Exercise description: Find the word "mode" in the material below and gather every line that contains it.

+++ Material for this task

[GLLB-SC] AlBN2 [P3m1]: calculated smallest valence-to-conduction band gap at the same k-point = 6.973 eV
[vdW-DF-C09] InOF [Fddd]: lowest zone-centre optic mode frequency (negative when imaginary) = -93.55 1/cm
[vdW-DF-cx] cesium tin iodide CsSnI3 [Pm-3m], at the lattice parameters of CsSnBr3: arithmetic mean of the Voigt and Reuss shear moduli = 13.79 GPa, VRH Young's modulus = 37.11 GPa, second-order elastic constant C11 = 91.75 GPa, second-order elastic constant C12 = 14.24 GPa, second-order elastic constant C44 = 5.70 GPa, VRH Poisson's ratio = 0.346
[GFN1-xTB (tight binding)] GeSi4C5 [P3m1]: effective mass of electrons = 0.71 m_e
[HSE06] rubidium rhenium fluoride Rb2ReF6 [P-3m1]: maximum local spin moment = 1.544 Bohr magnetons
[r²SCAN] barium strontium tantalum oxide BaSrTa2O6 [Amm2]: DOS within ~0.2 eV of E_F = 0.234 states/eV per atom
[GFN1-xTB (tight binding)] zirconium titanium oxide ZrTi3O8 [Cm], -3% (100) biaxial strain, out-of-plane dimension fixed (remark: doubtful): hole effective mass m_h* harmonically averaged over directions = 3.575 m_e
[EAM (force field)] intermetallic CoPtNi [Imm2]: volume = 12.0 A^3/atom
[GW (G0W0@PBEsol)] NaPO3 [R3m], at the lattice parameters of AgPO3: calculated smallest valence-to-conduction band gap at the same k-point = 6.099 eV
[PET-MAD-S 1.6 (machine-learned potential)] SrPSe3 [P21/c], -0.75% isotropic strain within the (001) plane: strain energy = 0.349 meV/atom, avg. in-plane stress (+ = tension) = -0.284 GPa
[PBE+D3(BJ)] W4Se7Te [P3m1], +3% biaxial strain in the (0001) plane: effective mass of electrons = 0.46 m_e
[HSE06@PBE] Al2PAs [P3m1], +1.5% (0001) biaxial strain, out-of-plane dimension fixed: calculated energy band gap = 2.12 eV
[PBEsol] magnesium iron oxide MgFe2O4 [I41/amd], ε = -2.4% along [100], all other strain components zero: maximum local spin moment = 3.676 Bohr magnetons, uniaxial stress σ (positive in tension) = -5.561 GPa [measured: MgFe2O4 (spinel, Fd-3m): ordered moment 3.89 μB (for Fe, Fe3+ on tetrahedral A site, 14 mol% Mg on A sites, neutron diffraction)]
[MACE-MPA-0 (machine-learned potential)] hafnium ruthenium iridium oxide HfRu2IrO8 [Pmmm], +4.5% (100) biaxial strain, out-of-plane dimension fixed: strain energy = 56.17 meV/atom, avg. in-plane stress (+ = tension) = 15.31 GPa
[SevenNet-l3i5 (machine-learned potential)] GaIn2PAs2 [Cm], -2% isotropic strain within the (001) plane: lowest zone-centre optic mode frequency (negative when imaginary) = 67.54 1/cm
[SevenNet-0 (machine-learned potential)] hafnium tantalum carbide HfTa3C4 [Pm-3m], +1% isotropic strain within the (111) plane (remark: without LO-TO splitting): highest optical phonon frequency at Γ = 579 1/cm
[GFN1-xTB (tight binding)] ZrSi5C6 [P3m1]: hole effective mass m_h* harmonically averaged over directions = 1.246 m_e, second-order elastic constant C11 = 350.1 GPa, second-order elastic constant C12 = 111.8 GPa, second-order elastic constant C13 = 78.78 GPa, second-order elastic constant C33 = 347.1 GPa
[r²SCAN] AlB2-type HfB2 [P6/mmm] (remark: without LO-TO splitting): highest optical phonon frequency at Γ = 816 1/cm
[LDA] intermetallic Fe7Ru [P-6m2], at 4 GPa: DOS within ~0.2 eV of E_F = 1.096 states/eV per atom
[SevenNet-0 (machine-learned potential)] yttrium scandium indium nitride YSc6InN8 [C2/m] (remark: without LO-TO splitting): highest optical phonon frequency at Γ = 600 1/cm
[PBE+D3(BJ)] Bi3Te2Se [P3m1], -2.4% isotropic strain within the (0001) plane: perpendicular strain ε_⊥ along the (0001) normal = 2.773 %
[GFN1-xTB (tight binding)] GeSi3 [P-4m2], -4.5% biaxial strain in the (001) plane: volume = 21.5 A^3/atom
[PBE] iron cobalt nickel boride FeCo2NiB2 [Cm], +1% isotropic strain within the (001) plane: DOS within ~0.2 eV of E_F = 1.023 states/eV per atom, spin polarization near the Fermi level = -53.32 %, maximum local spin moment = 2.103 Bohr magnetons, strain energy = 1.323 meV/atom, avg. in-plane stress (+ = tension) = 3.013 GPa
[LAK] yttrium scandium nitride YScN2 [P4/mmm]: volume = 13.5 A^3/atom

++++++

Answer to the exercise:
[vdW-DF-C09] InOF [Fddd]: lowest zone-centre optic mode frequency (negative when imaginary) = -93.55 1/cm
[SevenNet-l3i5 (machine-learned potential)] GaIn2PAs2 [Cm], -2% isotropic strain within the (001) plane: lowest zone-centre optic mode frequency (negative when imaginary) = 67.54 1/cm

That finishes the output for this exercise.